* [Exercise]:
Write out the records again, exactly. Nothing may be dropped.

* [The data]:
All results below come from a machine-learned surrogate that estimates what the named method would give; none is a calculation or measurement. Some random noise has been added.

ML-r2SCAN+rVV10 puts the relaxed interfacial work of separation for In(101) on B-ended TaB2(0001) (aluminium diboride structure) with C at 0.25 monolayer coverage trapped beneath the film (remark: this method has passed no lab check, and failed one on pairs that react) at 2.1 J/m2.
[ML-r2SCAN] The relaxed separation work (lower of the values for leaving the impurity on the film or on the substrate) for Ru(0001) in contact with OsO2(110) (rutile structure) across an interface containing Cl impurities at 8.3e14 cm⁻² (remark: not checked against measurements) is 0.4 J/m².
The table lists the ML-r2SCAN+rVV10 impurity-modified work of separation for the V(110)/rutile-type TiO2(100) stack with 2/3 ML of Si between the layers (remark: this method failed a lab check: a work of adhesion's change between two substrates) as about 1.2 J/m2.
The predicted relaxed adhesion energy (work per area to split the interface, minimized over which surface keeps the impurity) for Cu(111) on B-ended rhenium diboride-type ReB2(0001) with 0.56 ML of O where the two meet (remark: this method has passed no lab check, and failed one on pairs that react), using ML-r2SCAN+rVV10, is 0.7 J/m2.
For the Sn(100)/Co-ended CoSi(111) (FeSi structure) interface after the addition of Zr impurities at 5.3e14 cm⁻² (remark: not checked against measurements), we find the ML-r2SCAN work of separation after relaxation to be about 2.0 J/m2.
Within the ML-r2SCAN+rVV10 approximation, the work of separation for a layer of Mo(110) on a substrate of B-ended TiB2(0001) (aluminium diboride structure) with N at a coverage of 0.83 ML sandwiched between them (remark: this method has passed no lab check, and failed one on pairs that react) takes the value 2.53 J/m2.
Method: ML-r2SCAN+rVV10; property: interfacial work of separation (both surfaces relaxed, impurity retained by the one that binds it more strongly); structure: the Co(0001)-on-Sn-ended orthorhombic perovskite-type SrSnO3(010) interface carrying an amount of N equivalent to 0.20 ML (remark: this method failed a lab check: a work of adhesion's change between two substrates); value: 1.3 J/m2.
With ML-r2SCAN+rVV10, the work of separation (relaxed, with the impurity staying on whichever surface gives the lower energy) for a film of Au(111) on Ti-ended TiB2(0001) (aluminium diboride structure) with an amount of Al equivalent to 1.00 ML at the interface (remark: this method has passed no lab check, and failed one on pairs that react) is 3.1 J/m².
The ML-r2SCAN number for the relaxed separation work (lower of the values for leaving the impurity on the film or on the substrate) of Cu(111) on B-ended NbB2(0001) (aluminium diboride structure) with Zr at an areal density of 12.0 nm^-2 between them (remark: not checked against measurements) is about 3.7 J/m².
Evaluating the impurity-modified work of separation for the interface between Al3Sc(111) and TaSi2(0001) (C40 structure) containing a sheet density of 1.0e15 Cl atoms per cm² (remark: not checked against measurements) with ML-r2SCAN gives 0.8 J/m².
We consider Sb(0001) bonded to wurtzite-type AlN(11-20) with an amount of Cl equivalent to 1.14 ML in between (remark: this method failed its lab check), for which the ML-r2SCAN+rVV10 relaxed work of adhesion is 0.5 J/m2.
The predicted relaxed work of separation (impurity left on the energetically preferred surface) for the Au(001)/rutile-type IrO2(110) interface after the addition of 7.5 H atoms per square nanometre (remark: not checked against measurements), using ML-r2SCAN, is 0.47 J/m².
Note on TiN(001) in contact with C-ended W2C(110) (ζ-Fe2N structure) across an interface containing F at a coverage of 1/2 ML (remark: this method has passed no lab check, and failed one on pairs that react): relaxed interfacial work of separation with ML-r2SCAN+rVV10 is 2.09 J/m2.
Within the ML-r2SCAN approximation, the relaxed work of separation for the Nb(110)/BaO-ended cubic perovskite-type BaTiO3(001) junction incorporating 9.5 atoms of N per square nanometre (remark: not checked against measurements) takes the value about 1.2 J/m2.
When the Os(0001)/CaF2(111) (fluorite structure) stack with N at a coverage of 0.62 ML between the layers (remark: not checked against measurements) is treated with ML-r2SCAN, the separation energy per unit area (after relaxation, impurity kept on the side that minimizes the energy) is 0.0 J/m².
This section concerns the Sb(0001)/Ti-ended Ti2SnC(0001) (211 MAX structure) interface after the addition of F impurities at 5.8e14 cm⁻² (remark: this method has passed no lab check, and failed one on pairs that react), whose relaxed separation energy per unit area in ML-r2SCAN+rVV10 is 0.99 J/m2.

* [Solution for this exercise]:
All results below come from a machine-learned surrogate that estimates what the named method would give; none is a calculation or measurement. Some random noise has been added.

ML-r2SCAN+rVV10 puts the relaxed interfacial work of separation for In(101) on B-ended TaB2(0001) (aluminium diboride structure) with C at 0.25 monolayer coverage trapped beneath the film (remark: this method has passed no lab check, and failed one on pairs that react) at 2.1 J/m2.
[ML-r2SCAN] The relaxed separation work (lower of the values for leaving the impurity on the film or on the substrate) for Ru(0001) in contact with OsO2(110) (rutile structure) across an interface containing Cl impurities at 8.3e14 cm⁻² (remark: not checked against measurements) is 0.4 J/m².
The table lists the ML-r2SCAN+rVV10 impurity-modified work of separation for the V(110)/rutile-type TiO2(100) stack with 2/3 ML of Si between the layers (remark: this method failed a lab check: a work of adhesion's change between two substrates) as about 1.2 J/m2.
The predicted relaxed adhesion energy (work per area to split the interface, minimized over which surface keeps the impurity) for Cu(111) on B-ended rhenium diboride-type ReB2(0001) with 0.56 ML of O where the two meet (remark: this method has passed no lab check, and failed one on pairs that react), using ML-r2SCAN+rVV10, is 0.7 J/m2.
For the Sn(100)/Co-ended CoSi(111) (FeSi structure) interface after the addition of Zr impurities at 5.3e14 cm⁻² (remark: not checked against measurements), we find the ML-r2SCAN work of separation after relaxation to be about 2.0 J/m2.
Within the ML-r2SCAN+rVV10 approximation, the work of separation for a layer of Mo(110) on a substrate of B-ended TiB2(0001) (aluminium diboride structure) with N at a coverage of 0.83 ML sandwiched between them (remark: this method has passed no lab check, and failed one on pairs that react) takes the value 2.53 J/m2.
Method: ML-r2SCAN+rVV10; property: interfacial work of separation (both surfaces relaxed, impurity retained by the one that binds it more strongly); structure: the Co(0001)-on-Sn-ended orthorhombic perovskite-type SrSnO3(010) interface carrying an amount of N equivalent to 0.20 ML (remark: this method failed a lab check: a work of adhesion's change between two substrates); value: 1.3 J/m2.
With ML-r2SCAN+rVV10, the work of separation (relaxed, with the impurity staying on whichever surface gives the lower energy) for a film of Au(111) on Ti-ended TiB2(0001) (aluminium diboride structure) with an amount of Al equivalent to 1.00 ML at the interface (remark: this method has passed no lab check, and failed one on pairs that react) is 3.1 J/m².
The ML-r2SCAN number for the relaxed separation work (lower of the values for leaving the impurity on the film or on the substrate) of Cu(111) on B-ended NbB2(0001) (aluminium diboride structure) with Zr at an areal density of 12.0 nm^-2 between them (remark: not checked against measurements) is about 3.7 J/m².
Evaluating the impurity-modified work of separation for the interface between Al3Sc(111) and TaSi2(0001) (C40 structure) containing a sheet density of 1.0e15 Cl atoms per cm² (remark: not checked against measurements) with ML-r2SCAN gives 0.8 J/m².
We consider Sb(0001) bonded to wurtzite-type AlN(11-20) with an amount of Cl equivalent to 1.14 ML in between (remark: this method failed its lab check), for which the ML-r2SCAN+rVV10 relaxed work of adhesion is 0.5 J/m2.
The predicted relaxed work of separation (impurity left on the energetically preferred surface) for the Au(001)/rutile-type IrO2(110) interface after the addition of 7.5 H atoms per square nanometre (remark: not checked against measurements), using ML-r2SCAN, is 0.47 J/m².
Note on TiN(001) in contact with C-ended W2C(110) (ζ-Fe2N structure) across an interface containing F at a coverage of 1/2 ML (remark: this method has passed no lab check, and failed one on pairs that react): relaxed interfacial work of separation with ML-r2SCAN+rVV10 is 2.09 J/m2.
Within the ML-r2SCAN approximation, the relaxed work of separation for the Nb(110)/BaO-ended cubic perovskite-type BaTiO3(001) junction incorporating 9.5 atoms of N per square nanometre (remark: not checked against measurements) takes the value about 1.2 J/m2.
When the Os(0001)/CaF2(111) (fluorite structure) stack with N at a coverage of 0.62 ML between the layers (remark: not checked against measurements) is treated with ML-r2SCAN, the separation energy per unit area (after relaxation, impurity kept on the side that minimizes the energy) is 0.0 J/m².
This section concerns the Sb(0001)/Ti-ended Ti2SnC(0001) (211 MAX structure) interface after the addition of F impurities at 5.8e14 cm⁻² (remark: this method has passed no lab check, and failed one on pairs that react), whose relaxed separation energy per unit area in ML-r2SCAN+rVV10 is 0.99 J/m2.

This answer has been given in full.